Task to complete — Retype, word for word, each line between the lines holding "[LDA] Ta3V (110)" and "[GGA-PBEsol] SrRuGe3 (I4mm), (100)", inclusive, and leave the rest of the data alone.

Data supplied —
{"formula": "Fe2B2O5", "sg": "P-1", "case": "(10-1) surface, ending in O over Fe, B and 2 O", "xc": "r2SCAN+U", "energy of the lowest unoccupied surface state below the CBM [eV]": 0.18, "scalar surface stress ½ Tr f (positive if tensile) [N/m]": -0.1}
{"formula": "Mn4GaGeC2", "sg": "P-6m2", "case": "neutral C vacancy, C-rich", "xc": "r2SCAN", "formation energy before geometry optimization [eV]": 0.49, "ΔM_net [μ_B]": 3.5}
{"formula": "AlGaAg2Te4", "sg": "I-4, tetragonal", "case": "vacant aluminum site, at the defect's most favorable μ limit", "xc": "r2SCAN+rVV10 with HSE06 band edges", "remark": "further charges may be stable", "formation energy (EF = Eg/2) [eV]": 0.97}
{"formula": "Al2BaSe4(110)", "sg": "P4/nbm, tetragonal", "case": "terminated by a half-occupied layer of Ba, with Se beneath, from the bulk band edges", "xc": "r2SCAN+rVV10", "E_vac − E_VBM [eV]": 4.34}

---

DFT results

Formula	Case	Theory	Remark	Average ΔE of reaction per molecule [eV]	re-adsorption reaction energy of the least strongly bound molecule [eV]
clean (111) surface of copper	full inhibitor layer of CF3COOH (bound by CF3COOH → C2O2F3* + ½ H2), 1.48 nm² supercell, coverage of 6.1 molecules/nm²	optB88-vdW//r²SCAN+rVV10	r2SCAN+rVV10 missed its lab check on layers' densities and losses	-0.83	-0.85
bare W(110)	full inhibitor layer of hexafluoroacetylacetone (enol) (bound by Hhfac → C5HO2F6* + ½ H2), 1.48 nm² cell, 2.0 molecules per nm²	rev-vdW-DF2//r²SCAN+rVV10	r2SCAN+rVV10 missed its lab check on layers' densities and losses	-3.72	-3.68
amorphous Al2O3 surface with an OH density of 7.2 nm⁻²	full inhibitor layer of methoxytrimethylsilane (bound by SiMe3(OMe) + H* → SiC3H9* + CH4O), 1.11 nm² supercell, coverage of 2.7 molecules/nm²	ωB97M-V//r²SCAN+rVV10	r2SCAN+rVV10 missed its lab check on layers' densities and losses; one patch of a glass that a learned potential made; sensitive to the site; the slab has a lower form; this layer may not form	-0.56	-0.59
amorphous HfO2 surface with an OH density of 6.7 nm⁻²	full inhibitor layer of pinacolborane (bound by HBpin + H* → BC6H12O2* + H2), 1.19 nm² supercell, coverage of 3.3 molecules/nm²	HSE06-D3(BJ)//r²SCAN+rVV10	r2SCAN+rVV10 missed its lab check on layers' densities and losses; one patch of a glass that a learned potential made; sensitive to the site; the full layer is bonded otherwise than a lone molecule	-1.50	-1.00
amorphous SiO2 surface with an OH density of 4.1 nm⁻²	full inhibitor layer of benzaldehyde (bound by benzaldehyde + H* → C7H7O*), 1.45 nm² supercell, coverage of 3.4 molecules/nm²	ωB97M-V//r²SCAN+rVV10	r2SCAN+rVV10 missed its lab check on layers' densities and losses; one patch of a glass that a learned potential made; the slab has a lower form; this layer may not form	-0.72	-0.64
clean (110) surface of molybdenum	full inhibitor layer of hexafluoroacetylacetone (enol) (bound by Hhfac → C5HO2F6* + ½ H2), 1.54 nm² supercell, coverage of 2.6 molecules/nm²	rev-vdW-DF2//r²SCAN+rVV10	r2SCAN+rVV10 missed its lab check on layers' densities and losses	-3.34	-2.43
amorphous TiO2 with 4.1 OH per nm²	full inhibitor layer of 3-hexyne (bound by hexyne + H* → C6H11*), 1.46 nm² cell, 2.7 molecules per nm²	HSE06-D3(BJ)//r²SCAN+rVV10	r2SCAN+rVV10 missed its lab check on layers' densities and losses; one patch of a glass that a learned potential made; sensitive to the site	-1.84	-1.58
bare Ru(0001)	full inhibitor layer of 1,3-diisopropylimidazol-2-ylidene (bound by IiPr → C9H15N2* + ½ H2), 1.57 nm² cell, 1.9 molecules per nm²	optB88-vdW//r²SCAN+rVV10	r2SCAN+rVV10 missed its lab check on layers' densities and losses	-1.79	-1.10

* * *

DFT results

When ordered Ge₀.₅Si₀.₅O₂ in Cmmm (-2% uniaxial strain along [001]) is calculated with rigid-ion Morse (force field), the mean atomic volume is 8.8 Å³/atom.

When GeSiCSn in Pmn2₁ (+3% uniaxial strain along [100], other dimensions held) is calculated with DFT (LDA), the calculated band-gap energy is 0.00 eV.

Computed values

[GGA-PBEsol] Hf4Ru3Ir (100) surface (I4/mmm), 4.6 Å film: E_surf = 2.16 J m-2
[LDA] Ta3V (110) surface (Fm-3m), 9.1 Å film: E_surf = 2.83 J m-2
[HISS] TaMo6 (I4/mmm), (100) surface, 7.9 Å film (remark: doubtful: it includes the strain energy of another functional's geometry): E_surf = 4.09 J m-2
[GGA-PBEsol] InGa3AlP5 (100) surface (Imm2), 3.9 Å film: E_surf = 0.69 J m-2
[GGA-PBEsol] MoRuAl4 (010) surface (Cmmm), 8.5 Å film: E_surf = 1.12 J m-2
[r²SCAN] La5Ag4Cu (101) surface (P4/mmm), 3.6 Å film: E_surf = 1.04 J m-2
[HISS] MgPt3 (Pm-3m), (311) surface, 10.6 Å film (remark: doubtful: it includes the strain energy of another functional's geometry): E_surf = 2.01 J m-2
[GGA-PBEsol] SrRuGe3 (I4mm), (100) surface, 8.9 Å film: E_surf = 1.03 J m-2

Solution —
[LDA] Ta3V (110) surface (Fm-3m), 9.1 Å film: E_surf = 2.83 J m-2
[HISS] TaMo6 (I4/mmm), (100) surface, 7.9 Å film (remark: doubtful: it includes the strain energy of another functional's geometry): E_surf = 4.09 J m-2
[GGA-PBEsol] InGa3AlP5 (100) surface (Imm2), 3.9 Å film: E_surf = 0.69 J m-2
[GGA-PBEsol] MoRuAl4 (010) surface (Cmmm), 8.5 Å film: E_surf = 1.12 J m-2
[r²SCAN] La5Ag4Cu (101) surface (P4/mmm), 3.6 Å film: E_surf = 1.04 J m-2
[HISS] MgPt3 (Pm-3m), (311) surface, 10.6 Å film (remark: doubtful: it includes the strain energy of another functional's geometry): E_surf = 2.01 J m-2
[GGA-PBEsol] SrRuGe3 (I4mm), (100) surface, 8.9 Å film: E_surf = 1.03 J m-2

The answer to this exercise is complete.